> Task directions: Below are the entries; return every line among them that holds the word "potential".
*** Source material Section Begins ***
First-principles data

Compound, Space group, Case, Functional, Result
MgGe3S2Se2, R-3m, -, HSE06, calculated smallest direct gap 0.779 eV; mh* (harmonic average over directions) 0.172 m₀
W4S2Te3Se3, "Pm, #6", -, HSE06, calculated VBM–CBM gap 1.18 eV
PtCuF4, Immm, -, SevenNet-0 (machine-learned potential), lowest optical phonon frequency at Γ (imaginary shown as negative) -63.05 cm-1
Hf2VS2Se4, "P-3m1, #164", uniaxially strained by +0.8% along [0001], r²SCAN+rVV10, average volume per atom 22.9 Å³/atom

Calculated properties

With r2SCAN+rVV10, we obtain for Ti(OMe)4 adsorbed on fluorinated monoclinic HfO2(-111), with 18.3 F per nm² (non-dissociative adsorption, θ = 0.76 nm⁻²) (remark: the surface is metastable, as it has a lower form; a bond of the surface opens) a shortest bond length between an O atom of the adsorbate and an Hf atom of the surface of 2.12 Å, a shortest bond length between an Ti atom of the adsorbate and an F atom of the surface of 2.09 Å, a maximum change in Ti–O bond length upon adsorption of 0.242 Å and a maximum change in C–O bond length upon adsorption of 0.050 Å.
Calculated properties

crystal, case, method, remark, "log10(equilibrium coverage) of the molecularly adsorbed species at 250 °C, as a fraction of sites and with reactions neglected"
amorphous SiO₂ surface with an OH density of 4.1 nm⁻², "bis(ethylcyclopentadienyl)ruthenium adsorbed on a full inhibitor layer of dichlorodimethylsilane (bound by SiMe2Cl2 + H* → SiC2H6Cl* + HCl; 2.8 per nm²), less one molecule per cell,, 1.45 nm² supercell, gas pressure 10 Pa", transition-state theory on optB88-vdW//r²SCAN+rVV10, not checked against measurements; one patch of a glass that a learned potential made; the slab has a lower form; with estimated vibrations, -4.1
Calculated properties

[DFT (PBE)] NbTaLiNaO6 (R3), +3.6% axial strain along [0001] at fixed cross-section (remark: doubtful): electron effective mass = 2.89 m_e
[DFT (PBE)] RbNaH2O2 (Pm): electron effective mass = 0.53 m_e
[revPBE] Cd2SSe (P-4m2), on the lattice of Hg2SSe: electron effective mass = 0.08 m_e
[DFT (PBE)] MgZnGa4O8 (F-43m): electron effective mass = 0.26 m_e
[DFT (PBE)] w-aluminium nitride, uniaxial strain ε = -0.8% along [0001]: electron effective mass = 0.29 m_e
[DFT (PBEsol)] FeLi2O3 (Cmc21) (remark: doubtful: the gap is so narrow that the bands may be inverted): electron effective mass = 4.22 m_e
[DFT (PBEsol)] indium orthotantalate (P-4m2) (remark: doubtful): electron effective mass = 0.75 m_e
[DFT-LDA] WZ gallium monoarsenide: electron effective mass = 0.03 m_e [expt.: GaAs (phase not stated): electron mass 0.067 m_e (zone centre)]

First-principles data

We ran LAK on ordered VSi0.25Ge0.75 (R3) and found that its average DOS within approximately ±0.4 eV of the Fermi level is 0.539 states/eV per atom. We ran HISS on NbTaV (Imma) and found that its average DOS within approximately ±0.4 eV of the Fermi level is 0.827 states/eV per atom and its highest phonon frequency at q = 0 for the cell used in the calculation is 309.2 cm⁻¹. When CoNiGa2Ge2 (P-4m2) is calculated with WC, the average DOS within approximately ±0.4 eV of the Fermi level is 0.576 states/eV per atom. When NaTlFe2S4 (Cm) is calculated with AM05 (remark: not the ground state; doubtful), the average DOS within approximately ±0.4 eV of the Fermi level is 0.753 states/eV per atom. When Nb2PtAl3 (P63/mmc) (lattice parameters set to Nb2NiAl3 values) is calculated with DFT-HSE06, the average DOS within approximately ±0.4 eV of the Fermi level is 0.278 states/eV per atom. When SrZnInCdGa (C2) is calculated with DFT-r2SCAN, the average DOS within approximately ±0.4 eV of the Fermi level is 0.398 states/eV per atom, the highest phonon frequency at q = 0 for the cell used in the calculation is 190.8 cm⁻¹ and the E_mix (ref. SrZnInGa2 and SrZnInCd2, both Imm2) is 36.34 meV atom⁻¹. We ran r2SCAN+SOC on Zr8Pt2AgAu (I4/mmm) (-2.4% biaxial strain in the (100) plane) and found that its average DOS within approximately ±0.4 eV of the Fermi level is 0.602 states/eV per atom. We ran DFT-PBEsol on Cu2CoHfSe4 (I-42m) and found that its average DOS within approximately ±0.4 eV of the Fermi level is 0.487 states/eV per atom and its maximum atom-resolved spin moment is 1.975 Bohr magnetons. When Hf3InN (Cmcm) is calculated with HSE12, the average DOS within approximately ±0.4 eV of the Fermi level is 0.334 states/eV per atom. When MoRh (Cmmm) is calculated with DFT-HSE06, the average DOS within approximately ±0.4 eV of the Fermi level is 0.433 states/eV per atom. We ran DFT-PBEsol on 9R-BaRuO3 (R-3m) (-1.6% uniaxial strain along [0001]) and found that its average DOS within approximately ±0.4 eV of the Fermi level is 0.600 states/eV per atom, its strain energy is 2.351 meV atom⁻¹ and its uniaxial stress (tension positive) is -3.456 GPa. When Sc3ZnO (Pm-3m) is calculated with DFT-PBEsol, the average DOS within approximately ±0.4 eV of the Fermi level is 0.479 states/eV per atom.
*** Source material Section Ends ***
> Answer to this problem:
PtCuF4, Immm, -, SevenNet-0 (machine-learned potential), lowest optical phonon frequency at Γ (imaginary shown as negative) -63.05 cm-1
amorphous SiO₂ surface with an OH density of 4.1 nm⁻², "bis(ethylcyclopentadienyl)ruthenium adsorbed on a full inhibitor layer of dichlorodimethylsilane (bound by SiMe2Cl2 + H* → SiC2H6Cl* + HCl; 2.8 per nm²), less one molecule per cell,, 1.45 nm² supercell, gas pressure 10 Pa", transition-state theory on optB88-vdW//r²SCAN+rVV10, not checked against measurements; one patch of a glass that a learned potential made; the slab has a lower form; with estimated vibrations, -4.1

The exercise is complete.